**ACTION ITEM:**
Starting at the top of the entries below, set down each line exactly as written, and stop after the line containing "According to BEEF-vdW, SnVTiTaS₈".
*** GIVEN RECORDS Section Begins ***
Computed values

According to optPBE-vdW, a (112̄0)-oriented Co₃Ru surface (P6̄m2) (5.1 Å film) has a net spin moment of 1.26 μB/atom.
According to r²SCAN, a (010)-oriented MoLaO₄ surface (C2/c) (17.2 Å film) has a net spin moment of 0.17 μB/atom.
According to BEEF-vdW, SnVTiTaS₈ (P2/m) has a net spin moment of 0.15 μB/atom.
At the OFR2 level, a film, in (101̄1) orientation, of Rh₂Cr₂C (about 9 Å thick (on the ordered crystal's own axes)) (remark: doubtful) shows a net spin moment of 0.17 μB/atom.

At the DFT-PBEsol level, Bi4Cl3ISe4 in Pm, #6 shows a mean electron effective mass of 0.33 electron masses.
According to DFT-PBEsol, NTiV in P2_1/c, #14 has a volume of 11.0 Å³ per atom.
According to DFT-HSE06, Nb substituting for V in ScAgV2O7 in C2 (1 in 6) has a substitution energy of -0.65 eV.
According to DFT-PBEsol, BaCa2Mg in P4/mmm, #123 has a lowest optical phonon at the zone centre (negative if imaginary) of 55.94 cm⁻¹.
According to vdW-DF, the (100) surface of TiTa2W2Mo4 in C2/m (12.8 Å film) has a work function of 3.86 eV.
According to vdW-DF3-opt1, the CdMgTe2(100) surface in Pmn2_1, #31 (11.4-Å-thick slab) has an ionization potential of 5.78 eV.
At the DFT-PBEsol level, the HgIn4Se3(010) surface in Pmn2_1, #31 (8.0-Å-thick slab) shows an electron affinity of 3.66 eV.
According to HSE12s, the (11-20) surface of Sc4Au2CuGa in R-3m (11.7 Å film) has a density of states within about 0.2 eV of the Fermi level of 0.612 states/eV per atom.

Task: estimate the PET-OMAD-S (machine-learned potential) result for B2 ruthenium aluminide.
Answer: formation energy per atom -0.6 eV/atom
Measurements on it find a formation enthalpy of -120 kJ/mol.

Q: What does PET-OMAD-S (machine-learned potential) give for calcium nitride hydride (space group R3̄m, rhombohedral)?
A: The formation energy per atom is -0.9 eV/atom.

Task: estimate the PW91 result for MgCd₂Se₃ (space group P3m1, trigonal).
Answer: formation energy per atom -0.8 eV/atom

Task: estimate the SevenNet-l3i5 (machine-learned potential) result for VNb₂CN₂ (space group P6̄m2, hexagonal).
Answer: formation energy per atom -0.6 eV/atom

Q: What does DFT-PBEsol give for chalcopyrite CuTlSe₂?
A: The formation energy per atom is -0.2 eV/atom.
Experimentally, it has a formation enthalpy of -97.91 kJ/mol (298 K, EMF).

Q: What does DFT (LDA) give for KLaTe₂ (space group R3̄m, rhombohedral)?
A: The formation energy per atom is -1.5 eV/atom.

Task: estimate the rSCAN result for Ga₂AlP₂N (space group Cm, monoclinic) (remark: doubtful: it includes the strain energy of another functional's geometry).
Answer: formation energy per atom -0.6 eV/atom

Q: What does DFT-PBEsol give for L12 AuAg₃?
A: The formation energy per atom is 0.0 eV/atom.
*** GIVEN RECORDS Section Ends ***
**EXERCISE ANSWER:**
Computed values

According to optPBE-vdW, a (112̄0)-oriented Co₃Ru surface (P6̄m2) (5.1 Å film) has a net spin moment of 1.26 μB/atom.
According to r²SCAN, a (010)-oriented MoLaO₄ surface (C2/c) (17.2 Å film) has a net spin moment of 0.17 μB/atom.
According to BEEF-vdW, SnVTiTaS₈ (P2/m) has a net spin moment of 0.15 μB/atom.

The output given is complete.